▶ **EXERCISE**: Transcribe, verbatim, every line from the start of the entries through the line that contains "We ran WC on WGeSi"; include both boundary lines and omit all others.
:: GIVEN RECORDS ::
When HfSeTe [P3m1] is calculated with DFT (PBE), the density of states within about 0.2 eV of the Fermi level is 0.203 states/eV per atom and the mean Fermi velocity is 4.161 10⁵ m/s.

We ran r2SCAN meta-GGA on the (001) surface of CoCrSi2 [P21] (4.5 Å film) and found that its density of states within about 0.2 eV of the Fermi level is 0.513 states/eV per atom, its spin polarisation near the Fermi level is 3.39 % and its largest spin moment on one atom is 2.873 μB.

We ran WC on WGeSi [I4mm] and found that its density of states within about 0.2 eV of the Fermi level is 0.176 states/eV per atom and its mean Fermi velocity is 4.810 10⁵ m/s.

We ran DFT (PBE) on the (100) surface of ordered Hf0.5Ti0.5Ge0.5Si1.5 [C2] (film 8.6 angstroms in thickness) (remark: doubtful) and found that its density of states within about 0.2 eV of the Fermi level is 0.441 states/eV per atom.

When AgCu2AuSn2 [I4mm] is calculated with PBE+D3(BJ), the density of states within about 0.2 eV of the Fermi level is 0.313 states/eV per atom.

We ran BLYP on the (11-20) surface of titanium monosulfide (TiS) [P-6m2] (film 4.9 angstroms in thickness) and found that its density of states within about 0.2 eV of the Fermi level is 1.058 states/eV per atom.

We ran DFT (PBEsol) on the (001) surface of platinum (Pt) [Fm-3m] (film 5.9 angstroms in thickness) and found that its density of states within about 0.2 eV of the Fermi level is 1.813 states/eV per atom.

We ran WC on the (11-20) surface of CoRhAl4 [R-3m] (8.1 Å film) and found that its density of states within about 0.2 eV of the Fermi level is 0.469 states/eV per atom.

We ran r2SCAN meta-GGA on the (10-10) surface of hafnium nitride (HfN) [P63/mmc] (film 10.8 angstroms in thickness) and found that its density of states within about 0.2 eV of the Fermi level is 0.350 states/eV per atom.

We ran r2SCAN+rVV10 on NbWMo2 [Cmm2] and found that its density of states within about 0.2 eV of the Fermi level is 0.443 states/eV per atom and its mean Fermi velocity is 7.281 10⁵ m/s.

When the (001) surface of CuAuSn [I4/mmm] (film 19.4 angstroms in thickness) is calculated with DFT (PBEsol), the density of states within about 0.2 eV of the Fermi level is 0.436 states/eV per atom.

When Mn2ZnAl [P4/mmm] is calculated with DFT (PBEsol), the density of states within about 0.2 eV of the Fermi level is 0.686 states/eV per atom, the mean Fermi velocity is 3.673 10⁵ m/s, the spin polarisation near the Fermi level is -47.99 % and the largest spin moment on one atom is 2.523 μB.

We ran DFT (PBEsol) on barium disilicide (BaSi2) [P6/mmm] and found that its density of states within about 0.2 eV of the Fermi level is 0.573 states/eV per atom.

When MgBi [P-6m2] is calculated with DFT (PBEsol), the density of states within about 0.2 eV of the Fermi level is 0.524 states/eV per atom.

When a slab cut parallel to the (0001) plane of Ru2Ir (thickness ≈ 13 Å, indexed as {111} in the underlying cubic cell) is calculated with PW91, the density of states within about 0.2 eV of the Fermi level is 1.170 states/eV per atom.

We ran DFT (PBE) on a sheet of NbW2S6 [Cm] (2 layers) and found that its density of states within about 0.2 eV of the Fermi level is 0.370 states/eV per atom.

When a (100) film of VO2 (about 11 Å thick, with S for the outermost O) is calculated with DFT (PBE), the density of states within about 0.2 eV of the Fermi level is 0.480 states/eV per atom, the spin polarisation near the Fermi level is 56.49 % and the largest spin moment on one atom is 0.867 μB.

When the (11-20) surface of HfZrVN3 [P3m1] (9.5 Å film) is calculated with r2SCAN meta-GGA (remark: doubtful), the density of states within about 0.2 eV of the Fermi level is 0.412 states/eV per atom.

When a slab cut parallel to the (110) plane of lithium (Li) (thickness ~10 Å, Ag replacing the outermost Li atoms) is calculated with DFT (PBE), the density of states within about 0.2 eV of the Fermi level is 0.327 states/eV per atom.

When the (11-20) surface of titanium aluminide (TiAl) [P-6m2] (film 8.5 angstroms in thickness) is calculated with DFT (PBE), the density of states within about 0.2 eV of the Fermi level is 0.892 states/eV per atom.

We ran DFT (PBEsol) on the (100) surface of TiPtSi2 [Pmn21] (4.0 Å film) and found that its density of states within about 0.2 eV of the Fermi level is 0.608 states/eV per atom.

We ran DFT-LDA on CdSnS3 [R3m] and found that its density of states within about 0.2 eV of the Fermi level is 0.255 states/eV per atom.

When YZrCl2 [R3m] is calculated with optB88-vdW, the density of states within about 0.2 eV of the Fermi level is 0.913 states/eV per atom and the mean Fermi velocity is 0.955 10⁵ m/s.

We ran revPBE on the (10-10) surface of WCu5 [P6322] (11.7 Å film) and found that its density of states within about 0.2 eV of the Fermi level is 0.830 states/eV per atom.

When copper aluminum diselenide (CuAlSe2) [Amm2] is calculated with rev-vdW-DF2, the density of states within about 0.2 eV of the Fermi level is 0.200 states/eV per atom and the mean Fermi velocity is 8.461 10⁵ m/s.

When VTaC2 [P4/mmm] is calculated with DFT (PBE), the density of states within about 0.2 eV of the Fermi level is 0.510 states/eV per atom, the mean Fermi velocity is 5.154 10⁵ m/s, the shear modulus (Hill average) is 217.1 GPa, the Young's modulus (Hill average) is 527.3 GPa, the elastic constant C11 is 598.0 GPa and the elastic constant C12 is 211.3 GPa.

We ran DFT (PBE) on a slab cut parallel to the (001) plane of chromium dioxide (CrO2) (thickness ~7 Å, Se replacing the outermost O atoms) and found that its density of states within about 0.2 eV of the Fermi level is 0.564 states/eV per atom, its spin polarisation near the Fermi level is 71.75 % and its largest spin moment on one atom is 2.719 μB.

When the (111) surface of Zr3Al [Pm-3m] (7.5 Å film) is calculated with DFT-LDA, the density of states within about 0.2 eV of the Fermi level is 1.774 states/eV per atom.

We ran DFT-LDA on the (001) surface of CrGeTe2 [Pnnm] (film 6.1 angstroms in thickness) and found that its density of states within about 0.2 eV of the Fermi level is 0.511 states/eV per atom, its spin polarisation near the Fermi level is 51.19 % and its largest spin moment on one atom is 3.918 μB.

We ran r2SCAN meta-GGA on the (001) surface of AgCuSn [I4/mmm] (film 19.9 angstroms in thickness) (remark: doubtful) and found that its density of states within about 0.2 eV of the Fermi level is 0.349 states/eV per atom.

When Mg3Sn [P63/mmc] is calculated with DFT-LDA, the density of states within about 0.2 eV of the Fermi level is 0.444 states/eV per atom.

We ran r2SCAN meta-GGA on a (110) film of CoSi2 (about 9 Å thick) and found that its density of states within about 0.2 eV of the Fermi level is 0.521 states/eV per atom.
:::
▶ **REPLY TO THE EXERCISE**:
When HfSeTe [P3m1] is calculated with DFT (PBE), the density of states within about 0.2 eV of the Fermi level is 0.203 states/eV per atom and the mean Fermi velocity is 4.161 10⁵ m/s.

We ran r2SCAN meta-GGA on the (001) surface of CoCrSi2 [P21] (4.5 Å film) and found that its density of states within about 0.2 eV of the Fermi level is 0.513 states/eV per atom, its spin polarisation near the Fermi level is 3.39 % and its largest spin moment on one atom is 2.873 μB.

We ran WC on WGeSi [I4mm] and found that its density of states within about 0.2 eV of the Fermi level is 0.176 states/eV per atom and its mean Fermi velocity is 4.810 10⁵ m/s.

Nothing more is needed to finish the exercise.